Aim of the task: An exact copy of the listing is required.

──────── Working data

Calculations on a free-standing 2D crystal of 4H-SnS2 (5 layers) with MACE-MPA-0+D3(BJ) (machine-learned potential) yield a cleavage energy of 0.4 J/m2.
With PBE+D3(BJ), we obtain for a free-standing 2D crystal of MoSSe [Imm2] (2 layers) a cleavage energy of 0.6 J/m2.
Calculations on a free-standing 2D crystal of TiSn2S3Se3 [R3] (3 layers) with PBE+D3(BJ) yield a cleavage energy of 0.4 J/m2.
With DFT-LDA, we obtain for a free-standing 2D crystal of BiSbS3 [R3m] (2 layers) a cleavage energy of 0.2 J/m2.
Calculations on a free-standing 2D crystal of ordered In0.5Ga0.5Se [R3m] (2 layers) with PET-OMAD-S+D3(BJ) (machine-learned potential) yield a cleavage energy of 0.5 J/m2.
Calculations on a free-standing 2D crystal of β-PbO [Pbcm] (3 layers) with DFT-LDA yield a cleavage energy of 0.3 J/m2.
Calculations on a sheet of rhombohedral Bi2Se3 [R-3m] (2 layers) with SevenNet-l3i5+D3(BJ) (machine-learned potential) yield a cleavage energy of 0.4 J/m2.
Calculations on a sheet of SnPtS2Se2 [C2/m] (2 layers) with PBE+D3(BJ) yield a cleavage energy of 0.5 J/m2.
With PBE+D3(BJ), we obtain for a free-standing 2D crystal of ordered MoSe0.5S1.5 [Cm] (1 layer) a cleavage energy of 0.5 J/m2.
With PET-OMat-S+D3(BJ) (machine-learned potential), we obtain for a free-standing 2D crystal of AlCl3 [C2/m] (2 layers) a cleavage energy of 0.2 J/m2.
With PBE+D3(BJ), we obtain for a free-standing 2D crystal of tetradymite-type Bi2SeTe2 [R-3m] (1 layer) a cleavage energy of 0.4 J/m2.
With PBE+D3(BJ), we obtain for a free-standing 2D crystal of ordered GaTe0.5Se0.5 [R3m] (3 layers) a cleavage energy of 0.3 J/m2.
Calculations on a free-standing 2D crystal of WMoVS6 [Cm] (2 layers) with vdW-DF-cx yield a cleavage energy of 0.5 J/m2.
Calculations on a sheet of ScSbSe2Te [R3m] (1 layer) with DFT-LDA yield a cleavage energy of 0.3 J/m2.
With PBE+D3(BJ), we obtain for a free-standing 2D crystal of tetragonal FeTe (2 layers) a cleavage energy of 0.6 J/m2.
Calculations on a free-standing 2D crystal of CuAlI4 [C2/m] (3 layers) with PET-OMAD-S+D3(BJ) (machine-learned potential) yield a cleavage energy of 0.5 J/m2.
With rev-vdW-DF2, we obtain for a sheet of Ge2NI [Pmn21] (1 layer) a cleavage energy of 0.3 J/m2.
Calculations on a free-standing 2D crystal of ZrSnS4 [P2/m] (1 layer) with MACE-MPA-0+D3(BJ) (machine-learned potential) yield a cleavage energy of 0.4 J/m2.
With PBE+D3(BJ), we obtain for a free-standing 2D crystal of GaS [P-6m2] (4 layers) a cleavage energy of 0.3 J/m2.
With PBE+D3(BJ), we obtain for a sheet of NbWS4 [Pmma] (1 layer) a cleavage energy of 0.6 J/m2.
Calculations on a free-standing 2D crystal of SnGeS2Se2 [Cm] (1 layer) with PET-MAD-S 1.6+D3(BJ) (machine-learned potential) yield a cleavage energy of 0.3 J/m2.
Calculations on a free-standing 2D crystal of GeSb2STe3 [R3m] (1 layer) with r2SCAN+rVV10 yield a cleavage energy of 0.3 J/m2.
Calculations on a sheet of 4H-CdI2 [P63mc] (2 layers) with r2SCAN+D3(BJ) yield a cleavage energy of 0.2 J/m2.
With rVV10, we obtain for a free-standing 2D crystal of 3R-NbS2 (3 layers) a cleavage energy of 0.5 J/m2.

Crystal	Symmetry	System	Theory	Lowest optical phonon at the zone centre (negative if imaginary) [cm⁻¹]
MnPd2In	Fm-3m	at 5 GPa	r2SCAN	126.2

With r²SCAN, we obtain for an O atom (bonded to 3 In; to 4 In without the defect; 3.54 Å from the defect) at interstitial H (charge -1; as a hydroxyl; nearest metals Zn at 2.5 Å, In at 2.7 Å, In at 2.7 Å, Ga at 2.9 Å and Ga at 3.6 Å) in amorphous InGaZnO4 of low density (4.75 g/cm³) (remark: not checked against measurements; a learned potential made the glass; it may ionize in a larger cell; metals trap two of the electrons, and in HSE06 such forms are almost never as stable as charge +1; without the cell's charged background, about 0.2 eV higher per unit of positive charge; with the core hole its sign may differ) an O 1s binding energy shift without final-state effects, relative to the O average in the defect-free film of -0.17 eV and an initial-state O 1s core-level binding energy shift relative to the same atom in the defect-free structure of -0.36 eV.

First-principles data

crystal	space group	system	functional	remark	result
InSiTe3	P-31m	Na on Si's site	the study of a defect in DD-RSH-CAM (with r2SCAN+rVV10's lattice and size correction)	-	donor level below the CBM (DD-RSH-CAM) 0.45 eV; E_A − E_VBM of the defect (DD-RSH-CAM) 0.61 eV; depth of the deepest CTL from the closest band edge (DD-RSH-CAM functional) 0.45 eV
rhombohedral AuOCl	R-3, rhombohedral	-	r2SCAN+rVV10	-	theoretical energy band gap 1.35 eV
orthorhombic AgSbTe	Pnma, orthorhombic	-	r2SCAN	-	shear modulus G 11 GPa; E-modulus 29 GPa
orthorhombic ordered Sb2Se1.5S1.5	Pmc21, orthorhombic	-	r2SCAN+rVV10	-	total magnetic moment per atom 0.00 Bohr magnetons per atom
hexagonal CrN2	P63/mmc, hexagonal	Mg_i	r2SCAN	may include the filling of a band	insertion voltage V_ins (one Mg atom added) -3.18 V
GdBN2	R-3c	-	r2SCAN+rVV10	-	effective mass of electrons 0.64 mₑ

────────────────

Solution:
Calculations on a free-standing 2D crystal of 4H-SnS2 (5 layers) with MACE-MPA-0+D3(BJ) (machine-learned potential) yield a cleavage energy of 0.4 J/m2.
With PBE+D3(BJ), we obtain for a free-standing 2D crystal of MoSSe [Imm2] (2 layers) a cleavage energy of 0.6 J/m2.
Calculations on a free-standing 2D crystal of TiSn2S3Se3 [R3] (3 layers) with PBE+D3(BJ) yield a cleavage energy of 0.4 J/m2.
With DFT-LDA, we obtain for a free-standing 2D crystal of BiSbS3 [R3m] (2 layers) a cleavage energy of 0.2 J/m2.
Calculations on a free-standing 2D crystal of ordered In0.5Ga0.5Se [R3m] (2 layers) with PET-OMAD-S+D3(BJ) (machine-learned potential) yield a cleavage energy of 0.5 J/m2.
Calculations on a free-standing 2D crystal of β-PbO [Pbcm] (3 layers) with DFT-LDA yield a cleavage energy of 0.3 J/m2.
Calculations on a sheet of rhombohedral Bi2Se3 [R-3m] (2 layers) with SevenNet-l3i5+D3(BJ) (machine-learned potential) yield a cleavage energy of 0.4 J/m2.
Calculations on a sheet of SnPtS2Se2 [C2/m] (2 layers) with PBE+D3(BJ) yield a cleavage energy of 0.5 J/m2.
With PBE+D3(BJ), we obtain for a free-standing 2D crystal of ordered MoSe0.5S1.5 [Cm] (1 layer) a cleavage energy of 0.5 J/m2.
With PET-OMat-S+D3(BJ) (machine-learned potential), we obtain for a free-standing 2D crystal of AlCl3 [C2/m] (2 layers) a cleavage energy of 0.2 J/m2.
With PBE+D3(BJ), we obtain for a free-standing 2D crystal of tetradymite-type Bi2SeTe2 [R-3m] (1 layer) a cleavage energy of 0.4 J/m2.
With PBE+D3(BJ), we obtain for a free-standing 2D crystal of ordered GaTe0.5Se0.5 [R3m] (3 layers) a cleavage energy of 0.3 J/m2.
Calculations on a free-standing 2D crystal of WMoVS6 [Cm] (2 layers) with vdW-DF-cx yield a cleavage energy of 0.5 J/m2.
Calculations on a sheet of ScSbSe2Te [R3m] (1 layer) with DFT-LDA yield a cleavage energy of 0.3 J/m2.
With PBE+D3(BJ), we obtain for a free-standing 2D crystal of tetragonal FeTe (2 layers) a cleavage energy of 0.6 J/m2.
Calculations on a free-standing 2D crystal of CuAlI4 [C2/m] (3 layers) with PET-OMAD-S+D3(BJ) (machine-learned potential) yield a cleavage energy of 0.5 J/m2.
With rev-vdW-DF2, we obtain for a sheet of Ge2NI [Pmn21] (1 layer) a cleavage energy of 0.3 J/m2.
Calculations on a free-standing 2D crystal of ZrSnS4 [P2/m] (1 layer) with MACE-MPA-0+D3(BJ) (machine-learned potential) yield a cleavage energy of 0.4 J/m2.
With PBE+D3(BJ), we obtain for a free-standing 2D crystal of GaS [P-6m2] (4 layers) a cleavage energy of 0.3 J/m2.
With PBE+D3(BJ), we obtain for a sheet of NbWS4 [Pmma] (1 layer) a cleavage energy of 0.6 J/m2.
Calculations on a free-standing 2D crystal of SnGeS2Se2 [Cm] (1 layer) with PET-MAD-S 1.6+D3(BJ) (machine-learned potential) yield a cleavage energy of 0.3 J/m2.
Calculations on a free-standing 2D crystal of GeSb2STe3 [R3m] (1 layer) with r2SCAN+rVV10 yield a cleavage energy of 0.3 J/m2.
Calculations on a sheet of 4H-CdI2 [P63mc] (2 layers) with r2SCAN+D3(BJ) yield a cleavage energy of 0.2 J/m2.
With rVV10, we obtain for a free-standing 2D crystal of 3R-NbS2 (3 layers) a cleavage energy of 0.5 J/m2.

Crystal	Symmetry	System	Theory	Lowest optical phonon at the zone centre (negative if imaginary) [cm⁻¹]
MnPd2In	Fm-3m	at 5 GPa	r2SCAN	126.2

With r²SCAN, we obtain for an O atom (bonded to 3 In; to 4 In without the defect; 3.54 Å from the defect) at interstitial H (charge -1; as a hydroxyl; nearest metals Zn at 2.5 Å, In at 2.7 Å, In at 2.7 Å, Ga at 2.9 Å and Ga at 3.6 Å) in amorphous InGaZnO4 of low density (4.75 g/cm³) (remark: not checked against measurements; a learned potential made the glass; it may ionize in a larger cell; metals trap two of the electrons, and in HSE06 such forms are almost never as stable as charge +1; without the cell's charged background, about 0.2 eV higher per unit of positive charge; with the core hole its sign may differ) an O 1s binding energy shift without final-state effects, relative to the O average in the defect-free film of -0.17 eV and an initial-state O 1s core-level binding energy shift relative to the same atom in the defect-free structure of -0.36 eV.

First-principles data

crystal	space group	system	functional	remark	result
InSiTe3	P-31m	Na on Si's site	the study of a defect in DD-RSH-CAM (with r2SCAN+rVV10's lattice and size correction)	-	donor level below the CBM (DD-RSH-CAM) 0.45 eV; E_A − E_VBM of the defect (DD-RSH-CAM) 0.61 eV; depth of the deepest CTL from the closest band edge (DD-RSH-CAM functional) 0.45 eV
rhombohedral AuOCl	R-3, rhombohedral	-	r2SCAN+rVV10	-	theoretical energy band gap 1.35 eV
orthorhombic AgSbTe	Pnma, orthorhombic	-	r2SCAN	-	shear modulus G 11 GPa; E-modulus 29 GPa
orthorhombic ordered Sb2Se1.5S1.5	Pmc21, orthorhombic	-	r2SCAN+rVV10	-	total magnetic moment per atom 0.00 Bohr magnetons per atom
hexagonal CrN2	P63/mmc, hexagonal	Mg_i	r2SCAN	may include the filling of a band	insertion voltage V_ins (one Mg atom added) -3.18 V
GdBN2	R-3c	-	r2SCAN+rVV10	-	effective mass of electrons 0.64 mₑ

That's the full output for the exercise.